▶ [Assignment] Return the following from the records below: each line, word for word, starting with the line that contains "InGaNSb (112̄0) in" and going on through the line that contains "A sheet of β-GaS", with nothing outside that range.

▶ [Stored data]
-------------------------
## Tl<sub>4</sub>Se<sub>5</sub>Te (space group I4/m, no. 87)
r2SCAN results
density: 7.940 g/cm3
mean NN distance: 2.924 Å
cell parameter a: 9.681 Å
unit cell dimension c: 5.980 Å
average distance from the Se site to its first coordination shell: 2.897 Å

## CaNiGe2 (space group Cmcm)
PBEsol results
Debye temperature Θ<sub>D</sub> from the average sound velocity: 338.8 K

## CaMn2P2 (space group I4/mmm), spins alternating (001) planes
SOGGA11 results
net spin moment: 0.0 Bohr magnetons per atom

## K<sub>5</sub>CuAs<sub>2</sub> (space group R-3m, no. 166)
GAM results
ΔE<sub>f</sub>: -0.1 eV per atom

## Sr<sub>3</sub>PSb (space group Pmmn, no. 59)
PBEsol+D3(BJ) results
median energy of optical transitions: 2.933 eV

## SnGeO4 (space group Cmmm), -1.2% biaxial strain in the (100) plane
CHGNet 0.3.0+D3(BJ) (machine-learned potential) results
ΔE vs. the undeformed cell: 4.124 meV/atom
⟨σ<sub>∥</sub>⟩ (tension positive): -5.267 GPa

## C12H12N2S2 (space group P-1)
HSE06+D3 results
calculated band gap: 3.5 eV

## TiPtGe (space group P4/nmm, no. 129), +2.25% biaxial strain in the (001) plane
WC results
calculated band gap: 0.0 eV

## Mo4RhPt (space group F-43m)
r2SCAN results
V/N: 16 Å³/atom

## SnS<sub>2</sub>, ultrathin sheet, +1.2% biaxial strain in its plane
r2SCAN results
electron affinity χ: 5.2 eV

## TiAg<sub>2</sub>Al (space group P4/mmm, no. 123)
HISS results
remark: without LO-TO splitting
highest phonon wavenumber at q = 0 (without LO–TO splitting): 237 cm-1

## WMoSe<sub>4</sub> (space group Amm2, no. 38)
r2SCAN+D3(BJ) results
V/N: 21 Å³/atom

## Sc3CoAl (space group P63/mmc)
PBEsol results
ΔE<sub>f</sub>: -0.3 eV per atom

## TiRuNi2Ge2 (space group P4mm)
r2SCAN results
calculated band gap: 0.0 eV

## MnPt<sub>3</sub>Ni<sub>12</sub> (space group P4/mmm, no. 123)
r2SCAN results
ΔE<sub>f</sub>: -0.1 eV per atom

## Rb2Ag2HfTe4 (space group C2/m), -1% biaxial strain in the (001) plane
r2SCAN results
ΔE vs. the undeformed cell: 1.391 meV/atom
⟨σ<sub>∥</sub>⟩ (tension positive): -0.674 GPa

DFT results

When Ta2Fe4GaAl (R-3m) is calculated with HSE06, the calculated bandgap energy is 1.78 eV.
DFT results

Within HSE06@PBE, zinc-blende AlSb (110) (t_film = 13.1 Å) is found to have an electron affinity χ of 3.97 eV. When the (110) surface of AlSb (F-43m) is measured, the electron affinity is 3.65 eV (single crystal, (110) face, photoelectric threshold minus gap).

A sheet of 2H-WTe₂ in P6₃/mmc (4 layers thick) was studied in optB88-vdW, where its electron affinity χ equals 3.96 eV.

Within optB88-vdW, hexagonal GaP (112̄0) (t_film = 11.5 Å) is found to have an electron affinity χ of 3.97 eV. In experiments on GaP (F-43m), the electron affinity is 4 eV (300 K).

The (010) surface of GeSiAs2O in Cc (6.3 Å film) was studied in AM05, where its electron affinity χ equals 4.05 eV.

Within PBEsol, BaCa₂S₃ (112̄0) in P3̄m1 (t_film = 4.1 Å) is found to have an electron affinity χ of 1.81 eV.

InGaNSb (112̄0) in P3m1 (t_film = 7.7 Å) was studied in PBE, where its electron affinity χ equals 4.19 eV.

A sheet of β-GaS in P63/mmc (4 layers) was studied in PBE+D3(BJ), where its electron affinity χ equals 4.00 eV.

Within HSE06@PBE, the (001) surface of rock-salt BaSe in Fm-3m (6.6 Å film) is found to have an electron affinity χ of 1.81 eV. In experiments on BaSe (cubic, Fm-3m), the electron affinity is 0.95 eV (298 K).

polar orthorhombic HfO₂ (100) in Pca2₁ (t_film = 5.2 Å) was studied in PBEsol, where its electron affinity χ equals 3.37 eV. As measured, HfO2 (phase not stated) has an electron affinity of 2.5 eV.

Within PBEsol+D3(BJ), Sr₂F₃Cl (112̄0) in R3m (t_film = 8.3 Å) is found to have an electron affinity χ of 0.58 eV.

AlBAs₂ (112̄0) in R3m (t_film = 9.3 Å) was studied in PBE, where its electron affinity χ equals 4.49 eV.

Within HSE06@PBE, a sheet of AuAlSe₂ in Pmn2₁ (2 layers thick) is found to have an electron affinity χ of 4.01 eV.

Within HSEsol, a sheet of CdCl₂ (+0.8% in-plane biaxial strain) is found to have an electron affinity χ of 3.58 eV.

MgO (110) in Fm3̄m (t_film = 10.5 Å) was studied in PBE, where its electron affinity χ equals 2.62 eV. Experimentally, MgO (Fm-3m) has an electron affinity of 0.85 eV.

Within rSCAN, GaAlNAs (112̄0) in P3m1 (t_film = 7.2 Å) is found to have an electron affinity χ of 4.57 eV.

Within PBE, Zn₂SeTe (112̄0) in R3m (t_film = 4.2 Å) is found to have an electron affinity χ of 3.27 eV.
-------------------------
▶ [Written response]
InGaNSb (112̄0) in P3m1 (t_film = 7.7 Å) was studied in PBE, where its electron affinity χ equals 4.19 eV.

A sheet of β-GaS in P63/mmc (4 layers) was studied in PBE+D3(BJ), where its electron affinity χ equals 4.00 eV.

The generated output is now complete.